Exercise brief:
Which of the lines below include the word "strain"? Pull each one out.

Record extracts START

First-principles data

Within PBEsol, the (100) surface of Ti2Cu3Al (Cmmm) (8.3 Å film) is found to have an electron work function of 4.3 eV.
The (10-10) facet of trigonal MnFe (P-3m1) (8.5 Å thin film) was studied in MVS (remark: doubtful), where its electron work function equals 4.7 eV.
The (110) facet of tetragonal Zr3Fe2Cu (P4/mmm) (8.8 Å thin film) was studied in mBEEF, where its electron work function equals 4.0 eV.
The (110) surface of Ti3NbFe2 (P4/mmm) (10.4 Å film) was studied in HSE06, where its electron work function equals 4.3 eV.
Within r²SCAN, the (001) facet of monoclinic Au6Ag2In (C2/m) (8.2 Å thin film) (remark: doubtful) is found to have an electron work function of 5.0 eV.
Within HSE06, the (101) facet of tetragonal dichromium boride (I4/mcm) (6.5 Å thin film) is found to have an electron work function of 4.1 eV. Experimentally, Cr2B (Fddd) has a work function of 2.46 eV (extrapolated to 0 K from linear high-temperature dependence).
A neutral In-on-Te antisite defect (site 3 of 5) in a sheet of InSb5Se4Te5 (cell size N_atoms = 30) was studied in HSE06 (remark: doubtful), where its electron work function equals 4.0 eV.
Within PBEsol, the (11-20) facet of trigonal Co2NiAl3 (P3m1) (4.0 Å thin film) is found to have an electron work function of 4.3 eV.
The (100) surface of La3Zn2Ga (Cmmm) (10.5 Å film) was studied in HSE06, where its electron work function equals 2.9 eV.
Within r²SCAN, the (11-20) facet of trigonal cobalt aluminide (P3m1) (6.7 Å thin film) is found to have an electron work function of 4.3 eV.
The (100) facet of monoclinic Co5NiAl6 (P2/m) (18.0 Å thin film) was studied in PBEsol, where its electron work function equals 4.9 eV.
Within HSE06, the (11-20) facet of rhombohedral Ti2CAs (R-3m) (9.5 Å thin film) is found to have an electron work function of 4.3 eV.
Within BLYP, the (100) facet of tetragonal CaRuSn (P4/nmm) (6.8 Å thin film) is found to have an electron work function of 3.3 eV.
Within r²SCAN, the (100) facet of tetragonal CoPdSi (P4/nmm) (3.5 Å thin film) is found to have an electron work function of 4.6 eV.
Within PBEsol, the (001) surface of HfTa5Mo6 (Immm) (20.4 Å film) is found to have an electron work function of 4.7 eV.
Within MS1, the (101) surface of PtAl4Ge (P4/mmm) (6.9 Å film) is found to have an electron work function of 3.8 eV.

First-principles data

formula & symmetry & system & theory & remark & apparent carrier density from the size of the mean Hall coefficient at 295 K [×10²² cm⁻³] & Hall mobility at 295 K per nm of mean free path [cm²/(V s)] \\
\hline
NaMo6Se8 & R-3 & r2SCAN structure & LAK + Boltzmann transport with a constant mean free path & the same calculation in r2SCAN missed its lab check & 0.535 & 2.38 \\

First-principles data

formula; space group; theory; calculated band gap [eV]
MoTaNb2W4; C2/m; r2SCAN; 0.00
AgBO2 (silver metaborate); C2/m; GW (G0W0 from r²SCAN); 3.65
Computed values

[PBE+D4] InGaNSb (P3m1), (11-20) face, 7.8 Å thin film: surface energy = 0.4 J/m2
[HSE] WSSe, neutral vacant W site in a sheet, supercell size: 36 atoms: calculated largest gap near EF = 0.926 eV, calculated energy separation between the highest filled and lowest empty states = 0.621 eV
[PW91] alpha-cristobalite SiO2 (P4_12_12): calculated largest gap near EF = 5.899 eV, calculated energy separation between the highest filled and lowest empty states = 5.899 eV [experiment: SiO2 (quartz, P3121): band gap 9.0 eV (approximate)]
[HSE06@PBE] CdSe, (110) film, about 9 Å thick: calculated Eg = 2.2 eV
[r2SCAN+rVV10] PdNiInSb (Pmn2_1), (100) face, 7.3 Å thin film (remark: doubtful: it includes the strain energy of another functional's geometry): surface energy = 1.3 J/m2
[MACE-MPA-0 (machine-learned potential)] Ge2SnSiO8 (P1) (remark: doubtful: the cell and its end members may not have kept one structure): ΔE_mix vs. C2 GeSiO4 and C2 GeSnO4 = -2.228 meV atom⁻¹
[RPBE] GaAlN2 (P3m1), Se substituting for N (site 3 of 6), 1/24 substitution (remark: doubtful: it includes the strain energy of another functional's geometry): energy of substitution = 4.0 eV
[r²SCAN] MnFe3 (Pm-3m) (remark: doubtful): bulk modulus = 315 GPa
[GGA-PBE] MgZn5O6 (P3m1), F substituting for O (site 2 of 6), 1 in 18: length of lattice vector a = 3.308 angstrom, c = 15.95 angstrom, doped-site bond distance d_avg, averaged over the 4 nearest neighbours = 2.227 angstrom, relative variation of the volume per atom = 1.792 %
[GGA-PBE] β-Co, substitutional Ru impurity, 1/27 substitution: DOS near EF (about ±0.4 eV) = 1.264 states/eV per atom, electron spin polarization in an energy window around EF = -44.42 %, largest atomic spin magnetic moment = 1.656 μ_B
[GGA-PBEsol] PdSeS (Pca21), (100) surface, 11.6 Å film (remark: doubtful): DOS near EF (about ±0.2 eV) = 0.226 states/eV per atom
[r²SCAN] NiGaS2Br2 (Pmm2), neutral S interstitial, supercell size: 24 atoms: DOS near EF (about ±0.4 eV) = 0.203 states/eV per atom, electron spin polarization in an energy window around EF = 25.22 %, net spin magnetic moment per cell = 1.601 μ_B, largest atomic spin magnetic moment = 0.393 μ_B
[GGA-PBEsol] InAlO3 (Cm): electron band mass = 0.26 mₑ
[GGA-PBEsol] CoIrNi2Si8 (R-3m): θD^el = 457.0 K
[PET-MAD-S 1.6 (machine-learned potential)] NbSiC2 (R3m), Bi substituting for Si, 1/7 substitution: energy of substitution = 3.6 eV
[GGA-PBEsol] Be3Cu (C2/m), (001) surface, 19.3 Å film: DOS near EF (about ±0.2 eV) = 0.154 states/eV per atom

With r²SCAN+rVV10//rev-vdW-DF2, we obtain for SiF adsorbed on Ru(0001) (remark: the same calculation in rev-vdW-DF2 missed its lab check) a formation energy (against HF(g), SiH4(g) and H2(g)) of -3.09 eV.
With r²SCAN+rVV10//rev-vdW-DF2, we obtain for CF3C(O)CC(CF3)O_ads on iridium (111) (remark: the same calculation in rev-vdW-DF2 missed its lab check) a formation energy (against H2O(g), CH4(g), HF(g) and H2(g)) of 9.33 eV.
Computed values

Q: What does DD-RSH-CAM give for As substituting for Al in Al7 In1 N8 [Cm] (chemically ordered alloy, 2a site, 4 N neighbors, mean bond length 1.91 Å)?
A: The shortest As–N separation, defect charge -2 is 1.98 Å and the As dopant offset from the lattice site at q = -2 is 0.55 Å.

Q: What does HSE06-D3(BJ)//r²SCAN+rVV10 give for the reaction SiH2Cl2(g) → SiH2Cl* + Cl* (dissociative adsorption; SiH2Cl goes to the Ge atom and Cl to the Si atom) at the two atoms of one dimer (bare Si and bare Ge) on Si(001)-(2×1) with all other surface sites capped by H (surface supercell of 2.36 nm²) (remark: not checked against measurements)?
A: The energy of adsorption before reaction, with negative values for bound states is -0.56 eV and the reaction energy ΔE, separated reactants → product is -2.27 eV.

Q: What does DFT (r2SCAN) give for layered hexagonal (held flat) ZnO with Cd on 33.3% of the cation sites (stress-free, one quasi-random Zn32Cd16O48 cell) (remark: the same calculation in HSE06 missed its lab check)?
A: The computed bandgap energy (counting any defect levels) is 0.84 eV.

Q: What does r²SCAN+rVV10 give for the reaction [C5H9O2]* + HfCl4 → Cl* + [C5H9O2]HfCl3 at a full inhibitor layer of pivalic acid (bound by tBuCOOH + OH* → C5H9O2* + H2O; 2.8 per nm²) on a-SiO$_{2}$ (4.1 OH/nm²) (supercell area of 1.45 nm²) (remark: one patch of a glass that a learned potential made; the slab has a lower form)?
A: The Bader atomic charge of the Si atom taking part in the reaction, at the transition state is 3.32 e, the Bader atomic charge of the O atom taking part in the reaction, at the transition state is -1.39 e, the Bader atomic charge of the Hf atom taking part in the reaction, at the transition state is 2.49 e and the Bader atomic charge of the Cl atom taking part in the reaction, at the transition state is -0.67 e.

Record extracts END
Record extracts START

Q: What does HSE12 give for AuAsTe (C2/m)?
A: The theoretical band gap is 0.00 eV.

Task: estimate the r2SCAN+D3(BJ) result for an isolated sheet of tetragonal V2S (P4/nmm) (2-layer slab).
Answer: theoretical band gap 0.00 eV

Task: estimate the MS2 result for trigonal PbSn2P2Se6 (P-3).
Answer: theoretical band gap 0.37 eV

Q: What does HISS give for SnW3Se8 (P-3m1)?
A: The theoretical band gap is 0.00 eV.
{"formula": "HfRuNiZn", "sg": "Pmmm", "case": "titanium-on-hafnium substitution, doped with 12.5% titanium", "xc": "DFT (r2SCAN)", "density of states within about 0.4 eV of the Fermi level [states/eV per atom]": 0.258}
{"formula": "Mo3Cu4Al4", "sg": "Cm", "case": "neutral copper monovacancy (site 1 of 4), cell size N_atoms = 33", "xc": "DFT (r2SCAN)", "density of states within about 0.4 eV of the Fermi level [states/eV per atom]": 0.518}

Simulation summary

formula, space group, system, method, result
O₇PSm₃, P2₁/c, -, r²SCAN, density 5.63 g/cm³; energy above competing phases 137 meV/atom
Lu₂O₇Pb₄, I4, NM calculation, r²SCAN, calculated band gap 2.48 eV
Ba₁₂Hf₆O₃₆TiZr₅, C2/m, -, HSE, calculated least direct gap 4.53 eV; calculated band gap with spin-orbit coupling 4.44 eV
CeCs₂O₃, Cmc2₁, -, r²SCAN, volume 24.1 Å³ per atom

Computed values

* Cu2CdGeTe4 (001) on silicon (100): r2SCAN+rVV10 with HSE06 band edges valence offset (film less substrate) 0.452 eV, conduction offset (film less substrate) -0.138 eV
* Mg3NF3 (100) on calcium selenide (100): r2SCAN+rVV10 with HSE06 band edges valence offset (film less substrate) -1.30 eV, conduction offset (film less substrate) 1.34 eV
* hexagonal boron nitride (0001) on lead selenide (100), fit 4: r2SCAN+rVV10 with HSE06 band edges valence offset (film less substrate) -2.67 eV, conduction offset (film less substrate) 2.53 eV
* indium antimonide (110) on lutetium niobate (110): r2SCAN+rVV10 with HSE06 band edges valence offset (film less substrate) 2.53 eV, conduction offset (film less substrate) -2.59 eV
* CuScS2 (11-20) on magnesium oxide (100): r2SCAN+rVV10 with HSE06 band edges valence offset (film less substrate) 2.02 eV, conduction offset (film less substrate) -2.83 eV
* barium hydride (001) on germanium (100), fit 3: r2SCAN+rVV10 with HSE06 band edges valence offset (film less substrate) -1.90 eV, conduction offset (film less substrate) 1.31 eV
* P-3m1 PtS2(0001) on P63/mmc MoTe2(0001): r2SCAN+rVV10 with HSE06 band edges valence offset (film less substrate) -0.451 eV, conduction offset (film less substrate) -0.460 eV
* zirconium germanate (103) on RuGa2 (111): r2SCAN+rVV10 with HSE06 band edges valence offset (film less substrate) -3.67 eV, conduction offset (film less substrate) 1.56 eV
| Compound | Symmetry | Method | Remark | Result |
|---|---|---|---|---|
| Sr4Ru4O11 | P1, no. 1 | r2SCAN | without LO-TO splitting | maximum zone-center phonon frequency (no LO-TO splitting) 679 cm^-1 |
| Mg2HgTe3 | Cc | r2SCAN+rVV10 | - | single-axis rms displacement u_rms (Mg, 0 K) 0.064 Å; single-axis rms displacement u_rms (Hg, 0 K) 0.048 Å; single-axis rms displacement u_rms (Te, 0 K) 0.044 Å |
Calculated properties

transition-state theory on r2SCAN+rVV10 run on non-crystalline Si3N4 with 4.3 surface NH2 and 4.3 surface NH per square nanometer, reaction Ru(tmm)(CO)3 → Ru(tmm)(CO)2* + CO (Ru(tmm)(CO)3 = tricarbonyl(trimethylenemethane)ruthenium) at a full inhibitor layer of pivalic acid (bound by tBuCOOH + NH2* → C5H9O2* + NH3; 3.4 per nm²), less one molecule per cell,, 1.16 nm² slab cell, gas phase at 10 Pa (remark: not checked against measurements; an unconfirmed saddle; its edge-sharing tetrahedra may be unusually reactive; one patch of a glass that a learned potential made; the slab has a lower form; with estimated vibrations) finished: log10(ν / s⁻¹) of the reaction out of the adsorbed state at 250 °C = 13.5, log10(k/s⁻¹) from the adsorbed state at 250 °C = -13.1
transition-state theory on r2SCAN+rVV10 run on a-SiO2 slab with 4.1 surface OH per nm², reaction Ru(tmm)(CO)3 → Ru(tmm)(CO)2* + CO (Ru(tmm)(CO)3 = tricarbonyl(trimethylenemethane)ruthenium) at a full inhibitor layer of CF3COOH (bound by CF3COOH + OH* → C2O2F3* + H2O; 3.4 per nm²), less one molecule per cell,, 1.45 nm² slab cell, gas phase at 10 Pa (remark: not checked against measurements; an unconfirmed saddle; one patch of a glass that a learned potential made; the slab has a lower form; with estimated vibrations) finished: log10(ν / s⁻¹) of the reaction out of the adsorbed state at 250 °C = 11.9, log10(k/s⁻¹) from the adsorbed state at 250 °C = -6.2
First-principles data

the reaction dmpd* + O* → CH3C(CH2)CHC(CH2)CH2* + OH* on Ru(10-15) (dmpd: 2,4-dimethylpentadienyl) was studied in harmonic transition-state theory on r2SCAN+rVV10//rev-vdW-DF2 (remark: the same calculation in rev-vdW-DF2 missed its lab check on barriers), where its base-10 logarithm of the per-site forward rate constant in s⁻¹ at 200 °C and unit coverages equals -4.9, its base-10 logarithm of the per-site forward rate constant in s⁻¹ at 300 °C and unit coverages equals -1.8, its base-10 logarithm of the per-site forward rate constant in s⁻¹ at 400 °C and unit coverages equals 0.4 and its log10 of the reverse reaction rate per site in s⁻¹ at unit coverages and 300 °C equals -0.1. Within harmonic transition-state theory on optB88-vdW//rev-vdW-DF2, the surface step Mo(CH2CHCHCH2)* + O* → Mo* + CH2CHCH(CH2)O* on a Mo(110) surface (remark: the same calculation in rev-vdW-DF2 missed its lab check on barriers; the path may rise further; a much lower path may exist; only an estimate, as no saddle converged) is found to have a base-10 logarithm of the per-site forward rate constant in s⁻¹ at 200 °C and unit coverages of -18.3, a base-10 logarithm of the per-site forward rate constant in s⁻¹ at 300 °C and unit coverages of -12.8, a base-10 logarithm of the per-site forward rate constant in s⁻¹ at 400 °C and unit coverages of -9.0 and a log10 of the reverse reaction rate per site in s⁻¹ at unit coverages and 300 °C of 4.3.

Record extracts END

Answer to the exercise:
[r2SCAN+rVV10] PdNiInSb (Pmn2_1), (100) face, 7.3 Å thin film (remark: doubtful: it includes the strain energy of another functional's geometry): surface energy = 1.3 J/m2
[RPBE] GaAlN2 (P3m1), Se substituting for N (site 3 of 6), 1/24 substitution (remark: doubtful: it includes the strain energy of another functional's geometry): energy of substitution = 4.0 eV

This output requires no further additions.